[AIM OF THE EXERCISE] How many lines in the data below contain the string "thermal"? Answer with the number only.

+++

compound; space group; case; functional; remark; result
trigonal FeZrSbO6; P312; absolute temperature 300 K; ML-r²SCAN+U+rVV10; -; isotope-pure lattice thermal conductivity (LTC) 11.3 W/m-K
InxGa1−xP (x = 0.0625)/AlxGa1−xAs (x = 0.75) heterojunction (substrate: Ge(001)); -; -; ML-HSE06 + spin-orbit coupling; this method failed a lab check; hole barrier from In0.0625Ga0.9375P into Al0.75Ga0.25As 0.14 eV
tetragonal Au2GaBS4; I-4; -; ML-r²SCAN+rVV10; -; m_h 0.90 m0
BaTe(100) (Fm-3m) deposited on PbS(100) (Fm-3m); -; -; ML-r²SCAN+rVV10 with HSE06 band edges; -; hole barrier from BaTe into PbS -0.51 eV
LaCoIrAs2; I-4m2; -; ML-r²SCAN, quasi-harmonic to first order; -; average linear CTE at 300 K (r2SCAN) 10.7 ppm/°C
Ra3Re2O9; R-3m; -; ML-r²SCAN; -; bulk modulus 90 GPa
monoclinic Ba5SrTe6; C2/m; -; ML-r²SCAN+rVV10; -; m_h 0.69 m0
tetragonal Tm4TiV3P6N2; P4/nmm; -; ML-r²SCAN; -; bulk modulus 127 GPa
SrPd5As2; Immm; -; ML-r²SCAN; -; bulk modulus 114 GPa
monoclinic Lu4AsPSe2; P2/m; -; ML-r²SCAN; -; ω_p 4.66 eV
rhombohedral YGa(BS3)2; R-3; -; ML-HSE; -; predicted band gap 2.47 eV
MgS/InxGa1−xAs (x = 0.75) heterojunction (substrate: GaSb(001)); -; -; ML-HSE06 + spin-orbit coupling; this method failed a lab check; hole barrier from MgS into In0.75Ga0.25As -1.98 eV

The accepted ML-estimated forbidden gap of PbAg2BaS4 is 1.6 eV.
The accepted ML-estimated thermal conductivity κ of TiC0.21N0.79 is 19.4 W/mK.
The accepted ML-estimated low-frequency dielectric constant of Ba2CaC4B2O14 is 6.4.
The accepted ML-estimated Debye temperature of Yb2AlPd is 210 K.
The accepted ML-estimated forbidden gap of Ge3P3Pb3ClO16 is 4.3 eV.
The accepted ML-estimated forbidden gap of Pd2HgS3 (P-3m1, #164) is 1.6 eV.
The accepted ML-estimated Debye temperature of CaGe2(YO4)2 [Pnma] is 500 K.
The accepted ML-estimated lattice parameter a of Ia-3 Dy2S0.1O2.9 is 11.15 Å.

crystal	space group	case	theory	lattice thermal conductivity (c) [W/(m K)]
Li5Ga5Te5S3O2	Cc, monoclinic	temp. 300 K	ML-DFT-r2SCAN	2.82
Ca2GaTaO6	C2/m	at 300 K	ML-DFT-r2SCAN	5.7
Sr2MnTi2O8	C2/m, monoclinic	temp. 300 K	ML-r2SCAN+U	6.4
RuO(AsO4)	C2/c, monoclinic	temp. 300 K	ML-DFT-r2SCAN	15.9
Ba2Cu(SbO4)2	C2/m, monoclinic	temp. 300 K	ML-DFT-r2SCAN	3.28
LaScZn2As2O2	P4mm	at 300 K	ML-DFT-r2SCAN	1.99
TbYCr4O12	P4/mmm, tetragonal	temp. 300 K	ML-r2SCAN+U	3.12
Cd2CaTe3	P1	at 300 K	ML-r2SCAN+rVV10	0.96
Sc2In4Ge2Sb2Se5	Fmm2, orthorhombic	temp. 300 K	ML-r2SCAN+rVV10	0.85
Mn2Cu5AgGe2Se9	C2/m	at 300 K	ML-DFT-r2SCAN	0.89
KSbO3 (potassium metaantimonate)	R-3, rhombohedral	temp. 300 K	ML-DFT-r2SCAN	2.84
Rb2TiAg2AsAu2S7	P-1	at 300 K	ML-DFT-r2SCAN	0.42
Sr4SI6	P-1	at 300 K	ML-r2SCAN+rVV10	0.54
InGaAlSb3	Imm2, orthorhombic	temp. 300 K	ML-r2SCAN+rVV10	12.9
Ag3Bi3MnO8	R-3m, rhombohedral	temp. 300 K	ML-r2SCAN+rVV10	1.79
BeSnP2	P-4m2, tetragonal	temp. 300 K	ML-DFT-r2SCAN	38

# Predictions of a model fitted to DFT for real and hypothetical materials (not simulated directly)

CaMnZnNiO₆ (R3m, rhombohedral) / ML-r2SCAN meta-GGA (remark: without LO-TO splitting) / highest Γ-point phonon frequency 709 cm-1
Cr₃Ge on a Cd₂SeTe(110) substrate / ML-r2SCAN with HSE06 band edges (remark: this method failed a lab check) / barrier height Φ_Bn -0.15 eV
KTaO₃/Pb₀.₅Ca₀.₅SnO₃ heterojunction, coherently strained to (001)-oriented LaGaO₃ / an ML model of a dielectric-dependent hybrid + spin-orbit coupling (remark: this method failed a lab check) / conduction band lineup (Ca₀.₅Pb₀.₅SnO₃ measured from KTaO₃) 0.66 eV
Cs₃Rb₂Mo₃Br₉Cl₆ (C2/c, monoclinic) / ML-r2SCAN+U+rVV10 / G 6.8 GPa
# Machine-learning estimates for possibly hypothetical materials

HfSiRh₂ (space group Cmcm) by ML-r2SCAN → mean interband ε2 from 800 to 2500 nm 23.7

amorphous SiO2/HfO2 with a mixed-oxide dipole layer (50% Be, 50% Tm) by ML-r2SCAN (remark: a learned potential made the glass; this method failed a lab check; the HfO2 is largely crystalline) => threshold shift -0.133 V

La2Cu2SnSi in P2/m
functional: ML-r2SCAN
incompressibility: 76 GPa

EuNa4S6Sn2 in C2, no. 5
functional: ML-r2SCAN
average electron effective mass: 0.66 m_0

+++

[RESULT FOR THIS EXERCISE] 3